▶ **WORK INSTRUCTIONS**: Which lines of the records below contain the word "monoclinic"? Copy each of them out.

▶ **GIVEN ENTRIES**:
Computed values

Formula  Symmetry  Case  Theory  Remark  Result
CaCuO2  P4/mmm, tetragonal  temperature: 300  Boltzmann equation in PET-OMat, on a structure that the potential relaxed and DFT didn't  without scattering by spins  mean lattice thermal conductivity at 300 K by the Boltzmann equation in a learned potential 6.93 W/(m K); lattice thermal conductivity in its best direction at 300 K by the Boltzmann equation in a learned potential 8.26 W/(m K); lattice thermal conductivity in its worst direction at 300 K by the Boltzmann equation in a learned potential 4.29 W/(m K); ratio of the best direction's lattice thermal conductivity to the worst's at 300 K by the Boltzmann equation in a learned potential 1.93; mean lattice thermal conductivity with one isotope of each element at 300 K by the Boltzmann equation in a learned potential 7.00 W/(m K); lattice thermal conductivity along a at 300 K by the Boltzmann equation in a learned potential 8.26 W/(m K)
InY3  P63/mmc, hexagonal  temperature: 300  Boltzmann equation in PET-OMat, on a structure that the potential relaxed and DFT didn't  without scattering by electrons or spins; metallic, and in good metals electrons carry most of the heat; the lattice part leaves out scattering by electrons, so may be too high  mean lattice thermal conductivity at 300 K by the Boltzmann equation in a learned potential 1.26 W/(m K); lattice thermal conductivity in its best direction at 300 K by the Boltzmann equation in a learned potential 1.53 W/(m K); lattice thermal conductivity in its worst direction at 300 K by the Boltzmann equation in a learned potential 1.12 W/(m K); ratio of the best direction's lattice thermal conductivity to the worst's at 300 K by the Boltzmann equation in a learned potential 1.37; mean lattice thermal conductivity with one isotope of each element at 300 K by the Boltzmann equation in a learned potential 1.26 W/(m K); lattice thermal conductivity along a at 300 K by the Boltzmann equation in a learned potential 1.12 W/(m K)
IMoS  F-43m, cubic  temperature: 300  Boltzmann equation in PET-MAD, on a structure that the potential relaxed and DFT didn't  -  mean lattice thermal conductivity at 300 K by the Boltzmann equation in a learned potential 3.55 W/(m K); lattice thermal conductivity in its best direction at 300 K by the Boltzmann equation in a learned potential 3.55 W/(m K); lattice thermal conductivity in its worst direction at 300 K by the Boltzmann equation in a learned potential 3.55 W/(m K); ratio of the best direction's lattice thermal conductivity to the worst's at 300 K by the Boltzmann equation in a learned potential 1.00; mean lattice thermal conductivity with one isotope of each element at 300 K by the Boltzmann equation in a learned potential 3.58 W/(m K); mean width of the phonons, as a share of their frequency, at 300 K by the Boltzmann equation in a learned potential 1.29 %
PdSnS  P213  temperature: 300  Boltzmann equation in PET-MAD, on a structure that the potential relaxed and DFT didn't  -  mean lattice thermal conductivity at 300 K by the Boltzmann equation in a learned potential 12.61 W/(m K); lattice thermal conductivity in its best direction at 300 K by the Boltzmann equation in a learned potential 12.61 W/(m K); lattice thermal conductivity in its worst direction at 300 K by the Boltzmann equation in a learned potential 12.61 W/(m K); ratio of the best direction's lattice thermal conductivity to the worst's at 300 K by the Boltzmann equation in a learned potential 1.00; mean lattice thermal conductivity with one isotope of each element at 300 K by the Boltzmann equation in a learned potential 13.05 W/(m K); mean width of the phonons, as a share of their frequency, at 300 K by the Boltzmann equation in a learned potential 0.69 %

wurtzite gallium mononitride in #186 / HSE06 hybrid DFT / wavenumber of the lowest-lying optical phonon at the Brillouin zone centre (negative if imaginary) 146.8 cm-1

Simulation summary

Q: What does DFT-r2SCAN give for EuRuO4 (Pbcn)?
A: The ΔEf is -2.01 eV per atom.

Task: estimate the DFT-r2SCAN result for monoclinic Ba2CuAu2 (C2/m, #12).
Answer: ΔEf -0.58 eV per atom

Task: estimate the DFT-r2SCAN result for monoclinic Cu13SnVAs2S16 (Cc, #9).
Answer: ΔEf -0.42 eV per atom

Q: What does DFT-r2SCAN give for tetragonal Zr5Ru4In (P4/mmm, #123)?
A: The ΔEf is -0.63 eV per atom.

Task: estimate the DFT-r2SCAN result for monoclinic Y2PdZn (P21/m, #11).
Answer: ΔEf -0.64 eV per atom

Q: What does DFT-r2SCAN give for tetragonal PdZnAl4 (I41/amd, #141)?
A: The ΔEf is -0.35 eV per atom.

Q: What does DFT-r2SCAN give for rhombohedral Y2Mg2In (R-3m, #166)?
A: The ΔEf is -0.27 eV per atom.

Task: estimate the DFT-r2SCAN result for atacamite-type Cd2(OH)3Cl.
Answer: ΔEf -1.22 eV per atom

Q: What does r²SCAN+U give for monoclinic Na2UNpO6 (P21/c, #14)?
A: The ΔEf is -2.99 eV per atom.

Task: estimate the r²SCAN+rVV10 result for rhombohedral TlIrO3 (R-3, #148).
Answer: ΔEf -0.83 eV per atom

Task: estimate the r²SCAN+rVV10 result for tetragonal La2SeS (P4/mmm, #123).
Answer: ΔEf -2.35 eV per atom

Task: estimate the DFT-r2SCAN result for rhombohedral BaNi4Sb2 (R-3m, #166).
Answer: ΔEf -0.38 eV per atom

Q: What does DFT-r2SCAN give for Sr3Cu2In3 (C2/m)?
A: The ΔEf is -0.38 eV per atom.

Q: What does DFT-r2SCAN give for half-Heusler TaIrSn?
A: The ΔEf is -0.62 eV per atom.

Q: What does r²SCAN+rVV10 give for monoclinic CsPb3Cl7 (C2/m, #12)?
A: The ΔEf is -1.59 eV per atom.

Q: What does DFT-r2SCAN give for Ba2AgAu4Si3 (P-4m2)?
A: The ΔEf is -0.46 eV per atom.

▶ **RESPONSE BELOW**:
Task: estimate the DFT-r2SCAN result for monoclinic Ba2CuAu2 (C2/m, #12).
Task: estimate the DFT-r2SCAN result for monoclinic Cu13SnVAs2S16 (Cc, #9).
Task: estimate the DFT-r2SCAN result for monoclinic Y2PdZn (P21/m, #11).
Q: What does r²SCAN+U give for monoclinic Na2UNpO6 (P21/c, #14)?
Q: What does r²SCAN+rVV10 give for monoclinic CsPb3Cl7 (C2/m, #12)?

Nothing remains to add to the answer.